§ Activity
Each line of the records below that holds "optPBE" should be copied out.
Start of Material provided
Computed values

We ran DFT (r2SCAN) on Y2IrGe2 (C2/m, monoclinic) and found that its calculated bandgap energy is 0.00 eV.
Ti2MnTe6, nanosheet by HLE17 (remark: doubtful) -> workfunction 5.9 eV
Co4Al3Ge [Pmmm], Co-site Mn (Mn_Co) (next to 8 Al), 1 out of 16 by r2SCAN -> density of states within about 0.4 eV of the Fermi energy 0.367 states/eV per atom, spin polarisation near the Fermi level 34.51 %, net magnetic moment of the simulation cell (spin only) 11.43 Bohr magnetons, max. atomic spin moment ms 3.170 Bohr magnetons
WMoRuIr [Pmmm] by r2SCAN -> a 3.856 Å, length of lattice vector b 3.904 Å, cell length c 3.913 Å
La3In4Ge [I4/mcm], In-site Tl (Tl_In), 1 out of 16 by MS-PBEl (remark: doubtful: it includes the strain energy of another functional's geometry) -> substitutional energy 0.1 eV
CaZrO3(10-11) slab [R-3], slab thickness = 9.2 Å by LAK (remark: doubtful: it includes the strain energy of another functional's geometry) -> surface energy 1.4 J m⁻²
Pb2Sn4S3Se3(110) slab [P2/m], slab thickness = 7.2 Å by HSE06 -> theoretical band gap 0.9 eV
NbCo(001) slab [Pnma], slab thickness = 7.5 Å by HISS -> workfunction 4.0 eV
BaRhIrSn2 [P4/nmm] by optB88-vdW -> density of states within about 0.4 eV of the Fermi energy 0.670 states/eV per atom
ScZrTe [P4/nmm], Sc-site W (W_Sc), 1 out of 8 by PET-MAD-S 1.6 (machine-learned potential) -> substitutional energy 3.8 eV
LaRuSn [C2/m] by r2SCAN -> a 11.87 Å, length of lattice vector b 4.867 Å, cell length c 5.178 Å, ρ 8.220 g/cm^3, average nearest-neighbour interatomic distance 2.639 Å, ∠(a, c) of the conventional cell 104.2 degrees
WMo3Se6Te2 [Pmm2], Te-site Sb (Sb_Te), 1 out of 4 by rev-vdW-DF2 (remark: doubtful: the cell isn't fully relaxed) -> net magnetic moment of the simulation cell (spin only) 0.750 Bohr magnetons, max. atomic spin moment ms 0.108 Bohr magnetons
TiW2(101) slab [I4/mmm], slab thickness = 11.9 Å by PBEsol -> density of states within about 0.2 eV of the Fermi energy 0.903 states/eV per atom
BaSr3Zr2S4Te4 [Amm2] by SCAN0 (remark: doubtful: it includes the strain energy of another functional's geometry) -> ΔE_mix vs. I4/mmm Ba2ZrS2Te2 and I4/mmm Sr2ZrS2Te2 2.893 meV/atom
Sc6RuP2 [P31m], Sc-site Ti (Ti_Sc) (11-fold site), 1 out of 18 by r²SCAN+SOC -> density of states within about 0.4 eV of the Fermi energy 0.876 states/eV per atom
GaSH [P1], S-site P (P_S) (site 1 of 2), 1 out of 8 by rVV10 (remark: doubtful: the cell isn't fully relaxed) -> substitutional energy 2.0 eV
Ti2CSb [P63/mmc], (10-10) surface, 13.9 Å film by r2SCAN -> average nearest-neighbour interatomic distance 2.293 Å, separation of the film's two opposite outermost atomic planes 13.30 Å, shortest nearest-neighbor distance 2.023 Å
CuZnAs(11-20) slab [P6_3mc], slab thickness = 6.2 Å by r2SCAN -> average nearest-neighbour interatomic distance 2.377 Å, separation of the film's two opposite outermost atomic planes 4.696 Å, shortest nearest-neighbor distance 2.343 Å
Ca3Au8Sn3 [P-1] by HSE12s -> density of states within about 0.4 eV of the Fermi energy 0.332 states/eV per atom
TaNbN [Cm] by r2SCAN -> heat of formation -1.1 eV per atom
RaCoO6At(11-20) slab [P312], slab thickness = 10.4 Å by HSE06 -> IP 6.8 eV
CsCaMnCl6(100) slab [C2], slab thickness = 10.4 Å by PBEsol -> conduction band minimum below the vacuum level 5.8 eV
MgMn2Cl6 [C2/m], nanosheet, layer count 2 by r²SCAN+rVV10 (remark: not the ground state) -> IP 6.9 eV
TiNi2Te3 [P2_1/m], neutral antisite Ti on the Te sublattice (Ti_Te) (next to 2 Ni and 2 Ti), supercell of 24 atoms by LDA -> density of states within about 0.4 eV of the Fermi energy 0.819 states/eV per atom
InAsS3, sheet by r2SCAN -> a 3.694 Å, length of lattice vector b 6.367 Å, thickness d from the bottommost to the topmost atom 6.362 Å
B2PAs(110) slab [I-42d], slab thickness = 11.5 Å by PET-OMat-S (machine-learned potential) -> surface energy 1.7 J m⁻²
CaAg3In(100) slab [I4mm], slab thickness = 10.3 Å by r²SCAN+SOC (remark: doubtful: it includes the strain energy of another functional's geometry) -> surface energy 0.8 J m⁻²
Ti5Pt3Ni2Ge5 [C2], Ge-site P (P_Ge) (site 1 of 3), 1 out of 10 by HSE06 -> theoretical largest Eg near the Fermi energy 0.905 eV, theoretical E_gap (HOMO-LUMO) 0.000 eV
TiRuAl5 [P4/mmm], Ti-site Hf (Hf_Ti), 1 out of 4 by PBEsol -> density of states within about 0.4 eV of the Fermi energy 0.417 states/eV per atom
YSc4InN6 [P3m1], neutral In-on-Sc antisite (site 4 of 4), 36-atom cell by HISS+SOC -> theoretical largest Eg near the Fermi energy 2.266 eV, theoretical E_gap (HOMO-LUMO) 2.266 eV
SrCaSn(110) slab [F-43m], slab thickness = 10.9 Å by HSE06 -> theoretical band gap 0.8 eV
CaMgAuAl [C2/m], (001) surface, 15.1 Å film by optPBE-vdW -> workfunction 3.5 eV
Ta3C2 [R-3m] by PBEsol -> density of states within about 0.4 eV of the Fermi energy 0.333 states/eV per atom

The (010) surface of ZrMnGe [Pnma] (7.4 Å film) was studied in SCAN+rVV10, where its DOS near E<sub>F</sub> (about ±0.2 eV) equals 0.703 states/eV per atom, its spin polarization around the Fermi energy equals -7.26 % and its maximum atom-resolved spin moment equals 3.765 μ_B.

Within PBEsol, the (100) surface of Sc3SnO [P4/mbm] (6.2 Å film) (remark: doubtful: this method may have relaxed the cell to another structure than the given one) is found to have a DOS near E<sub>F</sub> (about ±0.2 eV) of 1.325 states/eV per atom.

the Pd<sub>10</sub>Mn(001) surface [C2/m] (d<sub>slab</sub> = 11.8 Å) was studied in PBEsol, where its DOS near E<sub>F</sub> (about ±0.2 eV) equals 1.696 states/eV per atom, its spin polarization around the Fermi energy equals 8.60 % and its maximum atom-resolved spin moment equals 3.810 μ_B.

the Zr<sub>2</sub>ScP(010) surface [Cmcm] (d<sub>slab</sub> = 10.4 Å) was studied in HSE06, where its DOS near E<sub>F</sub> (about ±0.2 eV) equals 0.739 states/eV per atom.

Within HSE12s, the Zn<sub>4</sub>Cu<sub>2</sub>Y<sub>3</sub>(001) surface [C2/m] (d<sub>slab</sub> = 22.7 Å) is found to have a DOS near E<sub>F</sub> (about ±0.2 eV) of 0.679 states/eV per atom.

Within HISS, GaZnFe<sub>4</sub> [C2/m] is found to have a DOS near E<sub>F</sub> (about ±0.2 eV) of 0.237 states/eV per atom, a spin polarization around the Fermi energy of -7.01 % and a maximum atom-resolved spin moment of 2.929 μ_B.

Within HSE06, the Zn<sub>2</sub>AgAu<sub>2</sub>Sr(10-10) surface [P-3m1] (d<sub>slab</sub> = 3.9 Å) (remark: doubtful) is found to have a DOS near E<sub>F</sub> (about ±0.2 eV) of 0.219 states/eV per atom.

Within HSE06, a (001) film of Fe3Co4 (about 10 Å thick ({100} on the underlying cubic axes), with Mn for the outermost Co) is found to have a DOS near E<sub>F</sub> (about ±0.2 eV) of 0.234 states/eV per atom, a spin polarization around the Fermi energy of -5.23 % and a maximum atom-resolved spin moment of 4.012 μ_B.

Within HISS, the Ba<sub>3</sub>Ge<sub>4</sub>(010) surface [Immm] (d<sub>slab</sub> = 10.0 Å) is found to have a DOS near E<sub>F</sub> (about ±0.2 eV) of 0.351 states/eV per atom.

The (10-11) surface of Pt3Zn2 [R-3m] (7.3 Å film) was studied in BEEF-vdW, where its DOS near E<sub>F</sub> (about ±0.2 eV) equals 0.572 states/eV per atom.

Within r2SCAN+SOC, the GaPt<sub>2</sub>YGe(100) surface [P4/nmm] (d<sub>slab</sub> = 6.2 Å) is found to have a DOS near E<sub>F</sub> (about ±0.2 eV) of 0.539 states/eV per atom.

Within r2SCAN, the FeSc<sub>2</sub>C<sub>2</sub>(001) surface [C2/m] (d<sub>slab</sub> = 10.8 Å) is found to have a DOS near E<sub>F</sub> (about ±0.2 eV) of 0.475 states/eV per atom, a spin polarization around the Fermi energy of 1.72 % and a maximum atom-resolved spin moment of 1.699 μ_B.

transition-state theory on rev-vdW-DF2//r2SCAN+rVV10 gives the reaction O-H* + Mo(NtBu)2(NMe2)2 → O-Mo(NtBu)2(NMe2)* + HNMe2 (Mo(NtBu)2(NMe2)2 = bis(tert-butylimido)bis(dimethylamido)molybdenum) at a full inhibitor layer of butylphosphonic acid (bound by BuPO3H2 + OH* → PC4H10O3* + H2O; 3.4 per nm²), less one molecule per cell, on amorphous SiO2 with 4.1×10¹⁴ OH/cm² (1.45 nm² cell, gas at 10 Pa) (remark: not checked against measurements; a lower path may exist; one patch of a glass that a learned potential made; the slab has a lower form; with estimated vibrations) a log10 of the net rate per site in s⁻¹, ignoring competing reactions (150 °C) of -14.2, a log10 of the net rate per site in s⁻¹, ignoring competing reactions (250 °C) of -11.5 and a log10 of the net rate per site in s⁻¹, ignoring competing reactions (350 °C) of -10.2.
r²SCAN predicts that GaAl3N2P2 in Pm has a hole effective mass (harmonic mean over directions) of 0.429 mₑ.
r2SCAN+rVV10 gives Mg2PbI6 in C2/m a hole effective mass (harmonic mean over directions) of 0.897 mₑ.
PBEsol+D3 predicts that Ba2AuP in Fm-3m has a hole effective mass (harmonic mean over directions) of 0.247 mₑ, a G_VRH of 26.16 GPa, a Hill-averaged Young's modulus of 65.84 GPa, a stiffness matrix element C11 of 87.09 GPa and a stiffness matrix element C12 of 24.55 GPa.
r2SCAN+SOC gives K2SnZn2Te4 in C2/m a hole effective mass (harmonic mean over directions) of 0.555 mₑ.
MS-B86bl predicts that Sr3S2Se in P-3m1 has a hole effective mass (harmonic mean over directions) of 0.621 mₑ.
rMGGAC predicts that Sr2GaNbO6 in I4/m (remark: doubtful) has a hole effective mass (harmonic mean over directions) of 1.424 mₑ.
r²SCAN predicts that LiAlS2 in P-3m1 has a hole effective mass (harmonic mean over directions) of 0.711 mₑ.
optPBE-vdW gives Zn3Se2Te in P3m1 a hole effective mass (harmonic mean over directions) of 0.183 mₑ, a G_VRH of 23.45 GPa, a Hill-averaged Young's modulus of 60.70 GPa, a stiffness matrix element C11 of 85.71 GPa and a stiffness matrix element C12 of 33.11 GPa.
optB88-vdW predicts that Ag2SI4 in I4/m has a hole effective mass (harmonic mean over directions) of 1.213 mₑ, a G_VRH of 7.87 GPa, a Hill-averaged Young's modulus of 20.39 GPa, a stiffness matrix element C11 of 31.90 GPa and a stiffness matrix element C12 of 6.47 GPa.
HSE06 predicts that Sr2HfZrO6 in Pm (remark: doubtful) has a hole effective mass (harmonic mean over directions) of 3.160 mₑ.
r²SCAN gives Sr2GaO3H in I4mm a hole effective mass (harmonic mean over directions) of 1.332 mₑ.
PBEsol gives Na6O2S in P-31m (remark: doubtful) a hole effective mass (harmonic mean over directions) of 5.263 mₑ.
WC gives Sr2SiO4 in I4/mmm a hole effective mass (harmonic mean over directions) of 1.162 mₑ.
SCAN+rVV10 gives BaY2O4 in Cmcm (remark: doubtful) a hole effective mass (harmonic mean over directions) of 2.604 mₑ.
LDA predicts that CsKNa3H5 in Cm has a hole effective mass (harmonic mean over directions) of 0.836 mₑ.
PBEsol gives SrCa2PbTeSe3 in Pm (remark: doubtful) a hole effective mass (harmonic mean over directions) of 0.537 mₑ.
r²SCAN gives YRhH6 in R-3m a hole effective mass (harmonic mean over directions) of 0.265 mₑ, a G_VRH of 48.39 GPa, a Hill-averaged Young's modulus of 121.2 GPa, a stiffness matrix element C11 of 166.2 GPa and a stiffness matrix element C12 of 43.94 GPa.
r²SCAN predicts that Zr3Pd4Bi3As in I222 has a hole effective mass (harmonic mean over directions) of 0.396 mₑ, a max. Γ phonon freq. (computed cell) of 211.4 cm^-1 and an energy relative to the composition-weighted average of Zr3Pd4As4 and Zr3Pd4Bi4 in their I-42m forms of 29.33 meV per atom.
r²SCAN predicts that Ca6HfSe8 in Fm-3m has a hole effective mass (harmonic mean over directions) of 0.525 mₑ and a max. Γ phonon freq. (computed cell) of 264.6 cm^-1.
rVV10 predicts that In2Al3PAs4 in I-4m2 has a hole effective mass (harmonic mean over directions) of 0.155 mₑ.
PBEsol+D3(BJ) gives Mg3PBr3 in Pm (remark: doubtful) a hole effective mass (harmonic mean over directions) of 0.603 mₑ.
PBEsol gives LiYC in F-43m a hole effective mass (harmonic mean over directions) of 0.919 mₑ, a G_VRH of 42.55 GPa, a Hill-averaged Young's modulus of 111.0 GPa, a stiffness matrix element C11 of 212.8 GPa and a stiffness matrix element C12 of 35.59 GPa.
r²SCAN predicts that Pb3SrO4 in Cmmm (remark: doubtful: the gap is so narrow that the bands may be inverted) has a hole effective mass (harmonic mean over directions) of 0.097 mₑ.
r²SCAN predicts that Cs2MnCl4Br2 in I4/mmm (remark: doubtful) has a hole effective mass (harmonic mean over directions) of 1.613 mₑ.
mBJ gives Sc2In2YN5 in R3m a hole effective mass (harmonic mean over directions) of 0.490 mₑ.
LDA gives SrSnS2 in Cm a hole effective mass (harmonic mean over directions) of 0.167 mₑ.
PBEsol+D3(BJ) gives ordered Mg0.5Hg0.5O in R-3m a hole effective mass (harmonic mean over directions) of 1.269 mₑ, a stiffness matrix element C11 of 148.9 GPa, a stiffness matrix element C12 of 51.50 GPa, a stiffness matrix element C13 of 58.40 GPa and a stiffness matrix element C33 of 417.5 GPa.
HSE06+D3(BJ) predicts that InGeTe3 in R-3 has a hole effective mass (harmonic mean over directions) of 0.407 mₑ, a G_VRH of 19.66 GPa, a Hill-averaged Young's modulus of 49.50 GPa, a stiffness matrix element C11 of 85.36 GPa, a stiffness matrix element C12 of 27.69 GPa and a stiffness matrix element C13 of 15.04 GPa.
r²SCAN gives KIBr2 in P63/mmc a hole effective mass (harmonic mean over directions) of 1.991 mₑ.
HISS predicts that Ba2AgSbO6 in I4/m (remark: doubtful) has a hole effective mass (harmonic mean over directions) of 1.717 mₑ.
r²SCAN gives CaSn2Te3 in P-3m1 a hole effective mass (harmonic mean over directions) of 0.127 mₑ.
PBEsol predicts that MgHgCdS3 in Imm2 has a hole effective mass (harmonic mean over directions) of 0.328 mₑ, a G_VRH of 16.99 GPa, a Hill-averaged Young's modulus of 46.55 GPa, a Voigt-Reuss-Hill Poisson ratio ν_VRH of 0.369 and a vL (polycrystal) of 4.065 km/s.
End of Material provided
§ Task answer
CaMgAuAl [C2/m], (001) surface, 15.1 Å film by optPBE-vdW -> workfunction 3.5 eV
optPBE-vdW gives Zn3Se2Te in P3m1 a hole effective mass (harmonic mean over directions) of 0.183 mₑ, a G_VRH of 23.45 GPa, a Hill-averaged Young's modulus of 60.70 GPa, a stiffness matrix element C11 of 85.71 GPa and a stiffness matrix element C12 of 33.11 GPa.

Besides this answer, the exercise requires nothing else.